WHAT YOU HAVE TO DO: All lines from the one containing "With PBEsol+DMFT, we obtain for a neutral" down to the one containing "With PBEsol+DMFT, we obtain for a (110)-cut", both ends included, are to be given again exactly; omit the rest of the listing below.

EXTRACTED INFORMATION:

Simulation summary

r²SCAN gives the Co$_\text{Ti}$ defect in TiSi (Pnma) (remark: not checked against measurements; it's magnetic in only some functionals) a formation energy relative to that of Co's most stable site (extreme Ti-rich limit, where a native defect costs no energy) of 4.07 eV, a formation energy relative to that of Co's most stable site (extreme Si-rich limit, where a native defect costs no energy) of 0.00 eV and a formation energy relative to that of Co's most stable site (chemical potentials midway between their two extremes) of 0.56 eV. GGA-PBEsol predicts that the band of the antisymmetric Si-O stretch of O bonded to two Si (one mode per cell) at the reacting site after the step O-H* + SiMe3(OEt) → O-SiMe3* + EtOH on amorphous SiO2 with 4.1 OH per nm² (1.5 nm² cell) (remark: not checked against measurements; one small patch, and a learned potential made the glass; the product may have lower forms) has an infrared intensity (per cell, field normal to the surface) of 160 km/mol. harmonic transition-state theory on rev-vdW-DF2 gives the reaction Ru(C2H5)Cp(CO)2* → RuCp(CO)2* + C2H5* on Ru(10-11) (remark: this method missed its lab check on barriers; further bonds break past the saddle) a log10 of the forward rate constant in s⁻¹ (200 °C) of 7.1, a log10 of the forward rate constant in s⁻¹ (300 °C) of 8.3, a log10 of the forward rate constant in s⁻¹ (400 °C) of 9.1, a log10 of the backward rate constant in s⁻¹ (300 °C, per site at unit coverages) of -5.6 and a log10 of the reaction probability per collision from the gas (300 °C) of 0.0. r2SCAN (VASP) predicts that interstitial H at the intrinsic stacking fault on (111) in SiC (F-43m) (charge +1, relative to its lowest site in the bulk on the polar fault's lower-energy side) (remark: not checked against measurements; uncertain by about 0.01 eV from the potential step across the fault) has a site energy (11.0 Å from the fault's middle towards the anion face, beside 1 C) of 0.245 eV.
--
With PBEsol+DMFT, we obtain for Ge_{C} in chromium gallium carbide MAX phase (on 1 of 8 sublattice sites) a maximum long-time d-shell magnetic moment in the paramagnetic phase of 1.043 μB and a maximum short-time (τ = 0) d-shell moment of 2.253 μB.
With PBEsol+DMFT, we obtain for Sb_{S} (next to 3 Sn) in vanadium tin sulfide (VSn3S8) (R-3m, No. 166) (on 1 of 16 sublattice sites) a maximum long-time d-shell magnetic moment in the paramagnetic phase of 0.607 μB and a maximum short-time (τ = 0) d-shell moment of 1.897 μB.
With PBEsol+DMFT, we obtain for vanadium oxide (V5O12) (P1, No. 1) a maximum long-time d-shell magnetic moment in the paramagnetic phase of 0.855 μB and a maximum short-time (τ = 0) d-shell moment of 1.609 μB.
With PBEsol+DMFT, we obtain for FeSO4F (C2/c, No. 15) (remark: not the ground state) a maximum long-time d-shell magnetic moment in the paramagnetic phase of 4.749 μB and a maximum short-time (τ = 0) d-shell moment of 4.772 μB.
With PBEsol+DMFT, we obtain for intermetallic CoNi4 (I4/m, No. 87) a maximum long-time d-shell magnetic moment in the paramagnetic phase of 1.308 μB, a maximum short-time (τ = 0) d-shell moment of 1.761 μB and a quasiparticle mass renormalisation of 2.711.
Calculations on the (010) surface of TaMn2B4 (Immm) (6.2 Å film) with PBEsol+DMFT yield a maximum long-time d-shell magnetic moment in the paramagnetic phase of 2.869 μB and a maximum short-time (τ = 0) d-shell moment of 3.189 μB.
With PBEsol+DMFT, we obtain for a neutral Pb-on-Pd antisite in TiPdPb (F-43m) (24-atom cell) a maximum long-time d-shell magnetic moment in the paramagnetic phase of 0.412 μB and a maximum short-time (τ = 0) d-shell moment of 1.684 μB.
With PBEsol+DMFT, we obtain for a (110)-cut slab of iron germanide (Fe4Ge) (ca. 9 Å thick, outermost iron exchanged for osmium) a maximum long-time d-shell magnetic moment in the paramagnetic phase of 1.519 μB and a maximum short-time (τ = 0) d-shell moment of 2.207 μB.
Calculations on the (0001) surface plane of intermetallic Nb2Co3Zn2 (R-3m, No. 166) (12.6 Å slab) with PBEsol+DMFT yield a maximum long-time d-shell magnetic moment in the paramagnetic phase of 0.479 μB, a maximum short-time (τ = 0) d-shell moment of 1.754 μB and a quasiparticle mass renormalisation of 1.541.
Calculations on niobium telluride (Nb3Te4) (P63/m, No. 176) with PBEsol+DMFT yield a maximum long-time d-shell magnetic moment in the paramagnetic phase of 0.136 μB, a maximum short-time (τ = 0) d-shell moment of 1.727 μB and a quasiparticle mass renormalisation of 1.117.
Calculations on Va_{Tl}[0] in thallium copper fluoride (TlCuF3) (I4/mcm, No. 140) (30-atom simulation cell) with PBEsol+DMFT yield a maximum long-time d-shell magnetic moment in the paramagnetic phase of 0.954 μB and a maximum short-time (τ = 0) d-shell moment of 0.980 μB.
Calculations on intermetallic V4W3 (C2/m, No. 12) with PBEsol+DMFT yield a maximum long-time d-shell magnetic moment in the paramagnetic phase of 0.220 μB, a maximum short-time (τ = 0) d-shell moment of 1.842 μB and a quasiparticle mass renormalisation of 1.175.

OUTPUT BELOW:
With PBEsol+DMFT, we obtain for a neutral Pb-on-Pd antisite in TiPdPb (F-43m) (24-atom cell) a maximum long-time d-shell magnetic moment in the paramagnetic phase of 0.412 μB and a maximum short-time (τ = 0) d-shell moment of 1.684 μB.
With PBEsol+DMFT, we obtain for a (110)-cut slab of iron germanide (Fe4Ge) (ca. 9 Å thick, outermost iron exchanged for osmium) a maximum long-time d-shell magnetic moment in the paramagnetic phase of 1.519 μB and a maximum short-time (τ = 0) d-shell moment of 2.207 μB.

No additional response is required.